- TASK REQUIREMENTS: Take the entries that follow and return exactly the lines from the one holding "CaLaPt8Ga2; P6/mmm; r2SCAN;" through the one holding "C15H13BrO3S; P2_1; r2SCAN+rVV10", both included. Nothing else is needed.

- EXTRACTED RECORDS:

Crystal, Space group, System, Functional, Ionization potential [eV]
Sb₄P₆Se₁₈ (100) surface, No. 14, "terminated by Se (out of 3 Se), with Sb, P, Se, 2 Se (out of 3 Se) and Se beneath, from the bulk band edges", r2SCAN+rVV10, 5.6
Compound; Space group; Method; Result
IrPtZn6; Pmm2; r2SCAN; "interband ε2 (0.5 eV) 59; interband ε2 (0.75 eV) 42; interband ε2 (1 eV) 35; interband ε2 (1.25 eV) 28; interband ε2 (1.5 eV) 23; interband ε2 (2 eV) 18"
TaNiRuPd; Pmmm; r2SCAN; "sizes of spin moments (with spin-orbit coupling, Ni) 0.44 μB; sizes of spin moments (with spin-orbit coupling, Ru) 0.24 μB; net spin moment (with spin-orbit coupling) 0.61 μB per formula unit"
Ba2Zn4Ga3Ge; P-4m2; r2SCAN; "colour CIELAB (L*) 77; colour CIELAB (a*) 1; colour CIELAB (b*) -1; colour CIELAB (C*) 1"
Sc2SbSe; R-3m; r2SCAN; states at the Fermi level 0.49 per eV per atom
YPd8P2; C2/m; r2SCAN; "mean Bader charge (Y) 1.89 e; mean Bader charge (Pd) -0.23 e; mean Bader charge (P) -0.01 e"
YRh2PdGa4; R-3m; r2SCAN; "reflectance (450 nm) 43 %; reflectance (550 nm) 50 %; reflectance (633 nm) 53 %; reflectance (650 nm) 53 %"
LuPtAs; P6_3/mmc; r2SCAN; "shear modulus 44.2 GPa; Young's modulus 119 GPa; Poisson ratio 0.35; density 12.8 g/cm³; hydrostatic bulk modulus 120 GPa; universal anisotropy index 0.65"
CaLaPt8Ga2; P6/mmm; r2SCAN; "mean Bader basin volume (Ca) 13.5 Å³; mean Bader basin volume (La) 20.8 Å³; mean Bader basin volume (Pt) 20.1 Å³; mean Bader basin volume (Ga) 11.8 Å³"
Ni2Mn3O8; Pmn2_1; HSE06; computed least direct gap 3.03 eV
Ca4BiO(PO4)3; P21/m; r2SCAN; "electron mass (at 4° from [10−1]) 0.97 m_e; electron mass (along b) 2.2 m_e; electron mass (at 4° from [101]) 5.4 m_e"
YInGe2; P4/mmm; r2SCAN; formation energy -0.42 eV/atom
V3CoNi2; P4/mmm; r2SCAN; "field gradient Vzz (Co) 0.86 ×10²¹ V/m²; field gradient's asymmetry (Co) 0.00; quadrupole coupling size (Co) 8.78 MHz; highest NQR line (Co) 1.88 MHz; field gradient Vzz (Ni) -1.71 ×10²¹ V/m²; field gradient's asymmetry (Ni) 0.00"
Sc2ZnGe2; P4/mbm; r2SCAN; bulk modulus 95 GPa
C15H13BrO3S; P2_1; r2SCAN+rVV10 shifted to the HSE06 gap; "computed onset above band gap 0.00 eV; onset of direct absorption at 10 per μm 2.54 eV; direct absorption at 589 nm 0.00 per μm; efficiency of an ideal solar cell 0.5 μm thick by direct absorption 9.0 %"
ZrAu4Al3; R-3m; r2SCAN; "shear modulus 24.8 GPa; Young's modulus 70.1 GPa; Poisson ratio 0.42; density 11.6 g/cm³; hydrostatic bulk modulus 133 GPa; universal anisotropy index 8.1"
ScTe5; Cmcm; r2SCAN+rVV10; bulk modulus 24 GPa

- EXERCISE RESULT:
CaLaPt8Ga2; P6/mmm; r2SCAN; "mean Bader basin volume (Ca) 13.5 Å³; mean Bader basin volume (La) 20.8 Å³; mean Bader basin volume (Pt) 20.1 Å³; mean Bader basin volume (Ga) 11.8 Å³"
Ni2Mn3O8; Pmn2_1; HSE06; computed least direct gap 3.03 eV
Ca4BiO(PO4)3; P21/m; r2SCAN; "electron mass (at 4° from [10−1]) 0.97 m_e; electron mass (along b) 2.2 m_e; electron mass (at 4° from [101]) 5.4 m_e"
YInGe2; P4/mmm; r2SCAN; formation energy -0.42 eV/atom
V3CoNi2; P4/mmm; r2SCAN; "field gradient Vzz (Co) 0.86 ×10²¹ V/m²; field gradient's asymmetry (Co) 0.00; quadrupole coupling size (Co) 8.78 MHz; highest NQR line (Co) 1.88 MHz; field gradient Vzz (Ni) -1.71 ×10²¹ V/m²; field gradient's asymmetry (Ni) 0.00"
Sc2ZnGe2; P4/mbm; r2SCAN; bulk modulus 95 GPa
C15H13BrO3S; P2_1; r2SCAN+rVV10 shifted to the HSE06 gap; "computed onset above band gap 0.00 eV; onset of direct absorption at 10 per μm 2.54 eV; direct absorption at 589 nm 0.00 per μm; efficiency of an ideal solar cell 0.5 μm thick by direct absorption 9.0 %"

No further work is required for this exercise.